| REQUIRED ACTION |
Set down exactly the lines in the records below that run from the line with "According to r2SCAN on" to the line with "According to r2SCAN + Landauer", inclusive, and nothing more.

-------------------------

Simulation summary

According to r2SCAN on r2SCAN+rVV10 geometries, an F atom (in C4F5; bonded to C; F-C 1.37 Å; one of 4 alike) of reacted hexafluorobutadiene (split into F (on Ir) and C4F5 (on Ir and O)) on Ir(111) slab with a p(2×2) array of O adatoms in threefold fcc positions (¼ monolayer) (at a coverage of 0.98/nm²) (remark: other products may be lower) has a ground-state QTAIM charge of F of -0.64 e, a net Bader charge of the core-ionized fluorine atom, core-hole charge included of 0.04 e, a Bader electrons gained by the adsorbate upon core-hole creation (overestimates the charge transfer) of 0.69 and a range of initial-state F 1s core-level shifts among like atoms (max − min) of 0.34 eV.
According to r2SCAN + Landauer transport, the [1-100](11-21) symmetric tilt GB (tilt axis, then GB plane) in hcp Ti (remark: this method missed its lab check; a lower structure may exist) has an area-normalized resistance of 2.25 fΩ m², an average electron reflection coefficient of 57.9 % and a Landauer conductance per unit area of 0.2572 ×10¹⁵ S/m².
According to transition-state theory on ωB97M-V//PBE0-D3(BJ), the gas-phase reaction GeH3(OEt) → GeH3(OH) + C2H4 (remark: not checked against measurements) has a common logarithm of the unimolecular rate coefficient in the high-pressure limit (s⁻¹), 200 °C of -15.5, a common logarithm of the unimolecular rate coefficient in the high-pressure limit (s⁻¹), 300 °C of -10.3 and a common logarithm of the unimolecular rate coefficient in the high-pressure limit (s⁻¹), 400 °C of -6.7.
According to HSE, the Ge(Al)–H(i) pair in wurtzite AlN in P63mc (most stable configuration of each charge state) (remark: the pair may not be bound; not checked against measurements) has a lowest principal value of the elastic dipole tensor for q = +2, EF = E_VBM (positive = expansive) of 1.0 eV, a middle eigenvalue of the elastic dipole tensor, charge state +2, EF at the valence band maximum (positive for lattice expansion) of 1.0 eV and a maximum eigenvalue of the elastic dipole tensor Pij for q = +2 and EF = E_VBM (positive = expansive) of 21.0 eV.
At the r2SCAN+rVV10 + SOC level, substitutional B on the N site (B_N) in freestanding monolayer h-BN (remark: such values missed their lab check) shows a (+1/0) level relative to the valence band maximum of -0.44 eV, a vacuum-referenced (+1/0) charge transition level of -6.48 eV, an acceptor ionization energy (0/-1) of 3.11 eV and a vacuum-referenced (0/-1) charge transition level of -2.93 eV.
At the r2SCAN ΔSCF level, the B(Si)–Ge(Si) pair in beta-Si3N4 in P63/m (charge -1, atom: N with 1 B at 1.58 Å, 1 Si at 1.71 Å and 1 Ge at 1.81 Å, 1.6 Å from the defect) (remark: such values missed their lab check) shows a ΔEB(N 1s) relative to the same site in the perfect lattice of -0.93 eV, a N 1s XPS chemical shift vs. the mean of all nitrogen sites in the defect-free crystal of -1.23 eV, an initial-state term of ΔEB(N 1s) (defective minus perfect crystal, same site) of -0.67 eV and a final-state contribution to the N 1s core-level shift relative to the same site in the perfect crystal of -0.26 eV.
At the r2SCAN+rVV10 level, a C atom (bonded to 3 H and C; one of 3 alike) of intact adsorbed GaEt3 on bare Mo(110) (coverage 0.89 per nm²) (remark: at best metastable, as a reacted form is lower) shows a shortest C–H bond length of 1.09 Å, a maximum bond distance r_max(C–H) of 1.10 Å, a C–C bond length of 1.53 Å and a vertical offset Δz from the highest non-H atom of the pre-adsorption surface of 3.5 Å.
According to PW6B95-D3(BJ)//ωB97X-D3(BJ), the gas-phase protolysis Ir(acac)(cod) + HCl → Ir(cod)Cl + Hacac (Hacac: acetylacetone (enol), acac: acetylacetonate, cod: 1,5-cyclooctadiene) (remark: the same calculation in ωB97M-V missed its lab check on activation energies; the saddle lies below the separated products) has a singlet TS enthalpy relative to isolated reactants (T = 298 K) of 35.5 kJ/mol.
At the LAK on r2SCAN geometries level, an O atom (bonded to 2 In and 1 Ga; 3.11 Å from the defect) at an O vacancy holding one H (charge -1; as H on metal; the missing O was bonded to 2 In and 1 Ga; nearest metals Ga at 1.7 Å, In at 2.3 Å, In at 2.4 Å, Ga at 3.1 Å and In at 3.2 Å) in amorphous In-Ga oxide (In:Ga = 1:1) (remark: such values missed their lab check; a learned potential made the glass; metals trap two of the electrons, and in HSE06 such forms are almost never as stable as charge +1) shows a C_Q (e²qQ/h) of ¹⁷O of 4.87 MHz.
At the HSE level, P on Y's site in YAG (Y3Al5O12) in Ia-3d (with the pure elements as reservoirs) (remark: a hybrid suits this metal reservoir poorly; not checked against measurements) shows a defect formation energy at mid-gap of 8.33 eV, a most stable charge state with the Fermi level at midgap of 0.00 e, a formation energy at the VBM for charge state +2 of 2.62 eV and a formation energy at the VBM for charge state 0 of 8.33 eV.
According to ωB97X-D3(BJ), gaseous CHFI⁻ (singlet, anion of: fluoroiodomethyl radical) has a net atomic charge of carbon in the Hirshfeld scheme of -0.30 e, a net atomic charge of hydrogen in the Hirshfeld scheme of -0.03 e, a net atomic charge of fluorine in the Hirshfeld scheme of -0.20 e and a net atomic charge of iodine in the Hirshfeld scheme of -0.48 e.
According to PBE0-D3(BJ)//ωB97X-D3(BJ), the gas-phase dissociative ionization e⁻ + BCl2(NHMe) → BCl2 + NHMe⁺ (rearranged) + 2 e⁻ (remark: not checked against measurements) has a reaction threshold energy from thermochemistry at 0 K of 11.54 eV.
According to r²SCAN, an O atom (bonded to 2 Ga and 1 Zn; 1.77 Å from the defect) at interstitial H (charge -1; as a hydroxyl; nearest metals Ga at 2.4 Å, In at 2.6 Å, In at 2.8 Å, Ga at 2.8 Å and In at 2.8 Å) in low-density a-InGaZnO4 (ρ = 5.53 g/cm³) (remark: not checked against measurements; a learned potential made the glass; the structure isn't a minimum in HSE06; metals trap two of the electrons, and in HSE06 such forms are almost never as stable as charge +1; includes a lasting rearrangement of the glass; without the cell's charged background, about 0.2 eV higher per unit of positive charge; with the core hole its sign may differ) has an initial-state ΔBE(O 1s) vs. the O mean in the defect-free film of 0.23 eV and an O 1s binding energy shift in the initial-state approximation, relative to the same atom without the defect of 0.14 eV.
According to ωB97X-D3(BJ), gaseous MnCp(OH)⁻ (quintet, anion of: (cyclopentadienyl)(hydroxo)manganese) has a min. Mn-C distance (centre to ligand) of 2.407 Å, a longest Mn(center)–C(ligand) distance of 2.690 Å, a distance between Mn and O of 1.884 Å and a Cp(centroid)–Mn–O angle of 147 degrees.
According to harmonic transition-state theory on r2SCAN+rVV10//rev-vdW-DF2, the elementary step Ti(CH3CH(CH3)O)(NH3)* → Ti(NH3)* + CH3CH(CH3)O* over N–Ti-terminated TiN(100) (remark: the same calculation in rev-vdW-DF2 missed its lab check on barriers) has a decadic logarithm of the forward rate coefficient in s⁻¹ at 200 °C of -1.5, a decadic logarithm of the forward rate coefficient in s⁻¹ at 300 °C of 1.2 and a decadic logarithm of the forward rate coefficient in s⁻¹ at 400 °C of 3.1.
According to r²SCAN, the O(i)–O(i) pair in HfZrO4 in Pc (polar orthorhombic host with alternating hafnium and zirconium (001) planes, +2 charge state, on two oxygen sites, one with 2 Hf neighbors at 2.04–2.13 Å and 1 Zr at 2.17 Å, one with 2 Zr at 2.04–2.16 Å and 1 Hf at 2.13 Å) (remark: such values missed their lab check, which had only other elements; the frozen core may make Hf's shifts 10 to 20% too large) has an initial-state Hf 4f core-level binding energy shift relative to the pristine crystal for an atom 2.3 Å from the defect center of 0.19 eV and an initial-state Hf 4f core-level binding energy shift relative to the pristine crystal for an atom 2.4 Å from the defect center of 0.34 eV.
According to harmonic transition-state theory on RPBE//rev-vdW-DF2, the dissociation step *Si(CH3)(OH) → *CH3 + *SiOH on the (110) facet of W has a decadic logarithm of the forward rate coefficient in s⁻¹ at 200 °C of 6.5, a decadic logarithm of the forward rate coefficient in s⁻¹ at 300 °C of 7.7, a decadic logarithm of the forward rate coefficient in s⁻¹ at 400 °C of 8.5 and a log10(k_rev/s⁻¹) at 300 °C, per site at unit coverages of 2.9.
At the one-shot HSE06 on r2SCAN+rVV10 orbitals and geometries level, a slab model of the orthorhombic Pca21 ZrO2 (011) surface (free-standing, 8 cation layers) (polar axis ∥ c, 1 (3 O → 2 N)/38 Å² per face) (remark: this method missed its lab check; it may have no barrier to the lower form; only metastable; the k-mesh can miss a band edge) shows an ionization energy from the bulk VBM at the positive polar surface of 6.50 eV and an ionization energy from the bulk VBM at the negative polar surface of 7.44 eV.
According to r2SCAN + SOC, NiB in Cmcm (remark: not checked against measurements) has a SF, summed over both spins of 27.9 Å⁻², a mean Fermi velocity vF of 5.70 ×10⁵ m/s and a g(EF), electronic density of states per atom at the Fermi level of 0.258 states/(eV atom).
At the harmonic transition-state theory on r2SCAN+rVV10//rev-vdW-DF2 level, the reaction SiH2Cl* → SiH2* + Cl* on Si-terminated C49-TiSi2(021) (axes a < c < b) (remark: the same calculation in rev-vdW-DF2 missed its lab check on barriers) shows a decadic logarithm of the forward rate coefficient in s⁻¹ at 200 °C of 5.8, a decadic logarithm of the forward rate coefficient in s⁻¹ at 300 °C of 6.9, a decadic logarithm of the forward rate coefficient in s⁻¹ at 400 °C of 7.7 and a log10(k_rev/s⁻¹) at 300 °C, per site at unit coverages of 3.3.
At the r2SCAN+rVV10 level, calcium-doped Hf0.5Zr0.5O2 in the polar Pca2_1 phase, Ca on 3.12% of cation sites with compensating V_O on 1.56% of O sites ((111) film, +2% epitaxial strain, one Zr16Hf15CaO63 SQS supercell) shows a V per cation of 34.43 Å3, an average polar distortion amplitude per anion, measured from the fluorite positions of 0.254 Å and an average in-plane stress (positive = tensile, negative = compressive) of 6.4 GPa.
According to r2SCAN-D4//PBE0-D3(BJ), the gas-phase reaction Al(N(CH3)2)(C2H5)2 → AlH(C2H5)2 + CH3NCH2 (remark: the same calculation in ωB97M-V missed its lab check on main-group barriers; the saddle lies below the separated products) has a ΔH‡_298 (single step) of 141.5 kJ/mol.
According to scalar-relativistic CCSD(T), a single gas-phase pair of neutral S and Ni atoms (head-on approach along the lowest potential curve found, at the stated c.m. energy) (remark: not checked against measurements; less sure, as one determinant describes the pair poorly) has an apsis of the collision at 300 eV of 0.684 Å.
At the HISS level, interstitial O in amorphous In-Ga-Zn oxide (In:Ga:Zn = 3:1:1) (at a site where it rests at charge 0 as a peroxide ion, with O bonded to In at 2.19 Å, In at 2.24 Å, and O bonded to Zn at 2.05 Å, In at 2.21 Å, In at 2.22 Å) (remark: a learned potential made the glass; not checked against measurements, and a related check on crystals missed; a single hole may be bound too weakly; one site in one model) shows a (0/-1) level's depth below the conduction band minimum of 0.67 eV, a (-1/-2) level's depth below the conduction band minimum of 1.40 eV, an acceptor ionization energy (0/-1) of 2.45 eV and a (-1/-2) level relative to the valence band maximum of 1.72 eV.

-------------------------

| OUTPUT BELOW |
According to r2SCAN on r2SCAN+rVV10 geometries, an F atom (in C4F5; bonded to C; F-C 1.37 Å; one of 4 alike) of reacted hexafluorobutadiene (split into F (on Ir) and C4F5 (on Ir and O)) on Ir(111) slab with a p(2×2) array of O adatoms in threefold fcc positions (¼ monolayer) (at a coverage of 0.98/nm²) (remark: other products may be lower) has a ground-state QTAIM charge of F of -0.64 e, a net Bader charge of the core-ionized fluorine atom, core-hole charge included of 0.04 e, a Bader electrons gained by the adsorbate upon core-hole creation (overestimates the charge transfer) of 0.69 and a range of initial-state F 1s core-level shifts among like atoms (max − min) of 0.34 eV.
According to r2SCAN + Landauer transport, the [1-100](11-21) symmetric tilt GB (tilt axis, then GB plane) in hcp Ti (remark: this method missed its lab check; a lower structure may exist) has an area-normalized resistance of 2.25 fΩ m², an average electron reflection coefficient of 57.9 % and a Landauer conductance per unit area of 0.2572 ×10¹⁵ S/m².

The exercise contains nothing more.